> WHAT YOU WILL DO
For the records that follow, please set down exactly the lines between the one holding "Lu2Ga: -0.55" and the one holding "Zr5Al3.2Au0.8: -0.55", inclusive, and only those.

:::::

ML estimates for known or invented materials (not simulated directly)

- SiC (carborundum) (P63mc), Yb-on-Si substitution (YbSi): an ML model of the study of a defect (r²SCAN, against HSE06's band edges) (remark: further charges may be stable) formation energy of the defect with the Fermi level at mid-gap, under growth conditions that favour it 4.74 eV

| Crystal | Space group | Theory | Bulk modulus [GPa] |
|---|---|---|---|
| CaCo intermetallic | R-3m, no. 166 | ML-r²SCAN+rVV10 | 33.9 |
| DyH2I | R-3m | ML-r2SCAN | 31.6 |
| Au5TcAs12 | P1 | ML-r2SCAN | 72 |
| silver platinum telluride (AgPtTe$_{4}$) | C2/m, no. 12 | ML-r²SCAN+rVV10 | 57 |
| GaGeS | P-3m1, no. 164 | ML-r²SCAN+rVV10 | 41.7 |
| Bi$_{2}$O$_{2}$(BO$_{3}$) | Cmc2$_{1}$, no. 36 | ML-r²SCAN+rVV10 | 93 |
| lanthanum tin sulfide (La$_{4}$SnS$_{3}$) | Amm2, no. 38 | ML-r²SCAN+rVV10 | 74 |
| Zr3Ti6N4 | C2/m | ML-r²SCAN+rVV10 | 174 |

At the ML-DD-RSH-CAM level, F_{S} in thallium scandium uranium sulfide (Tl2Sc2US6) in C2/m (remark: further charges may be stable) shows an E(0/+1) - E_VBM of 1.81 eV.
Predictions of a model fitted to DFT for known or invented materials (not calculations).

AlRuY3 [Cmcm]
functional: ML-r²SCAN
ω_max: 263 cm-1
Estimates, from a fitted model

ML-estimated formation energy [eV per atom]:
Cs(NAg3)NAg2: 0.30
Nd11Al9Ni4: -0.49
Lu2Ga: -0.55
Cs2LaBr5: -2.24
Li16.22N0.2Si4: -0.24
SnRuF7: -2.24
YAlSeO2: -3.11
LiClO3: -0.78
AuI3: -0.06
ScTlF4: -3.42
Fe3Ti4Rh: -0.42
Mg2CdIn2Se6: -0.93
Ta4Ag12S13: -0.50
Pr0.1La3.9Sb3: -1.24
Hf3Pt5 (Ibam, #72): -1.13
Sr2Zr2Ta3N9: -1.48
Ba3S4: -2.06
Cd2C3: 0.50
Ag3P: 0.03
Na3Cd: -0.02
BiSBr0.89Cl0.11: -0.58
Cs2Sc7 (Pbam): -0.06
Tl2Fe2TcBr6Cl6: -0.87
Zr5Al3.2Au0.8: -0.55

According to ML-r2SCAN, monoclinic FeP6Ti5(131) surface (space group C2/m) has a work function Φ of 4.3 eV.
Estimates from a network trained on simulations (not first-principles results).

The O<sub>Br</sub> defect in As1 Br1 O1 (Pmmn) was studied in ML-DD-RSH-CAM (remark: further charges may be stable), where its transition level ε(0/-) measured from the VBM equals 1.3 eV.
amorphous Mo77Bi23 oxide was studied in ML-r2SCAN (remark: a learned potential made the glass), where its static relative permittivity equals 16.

:::::

> OUTPUT OF THE EXERCISE
Lu2Ga: -0.55
Cs2LaBr5: -2.24
Li16.22N0.2Si4: -0.24
SnRuF7: -2.24
YAlSeO2: -3.11
LiClO3: -0.78
AuI3: -0.06
ScTlF4: -3.42
Fe3Ti4Rh: -0.42
Mg2CdIn2Se6: -0.93
Ta4Ag12S13: -0.50
Pr0.1La3.9Sb3: -1.24
Hf3Pt5 (Ibam, #72): -1.13
Sr2Zr2Ta3N9: -1.48
Ba3S4: -2.06
Cd2C3: 0.50
Ag3P: 0.03
Na3Cd: -0.02
BiSBr0.89Cl0.11: -0.58
Cs2Sc7 (Pbam): -0.06
Tl2Fe2TcBr6Cl6: -0.87
Zr5Al3.2Au0.8: -0.55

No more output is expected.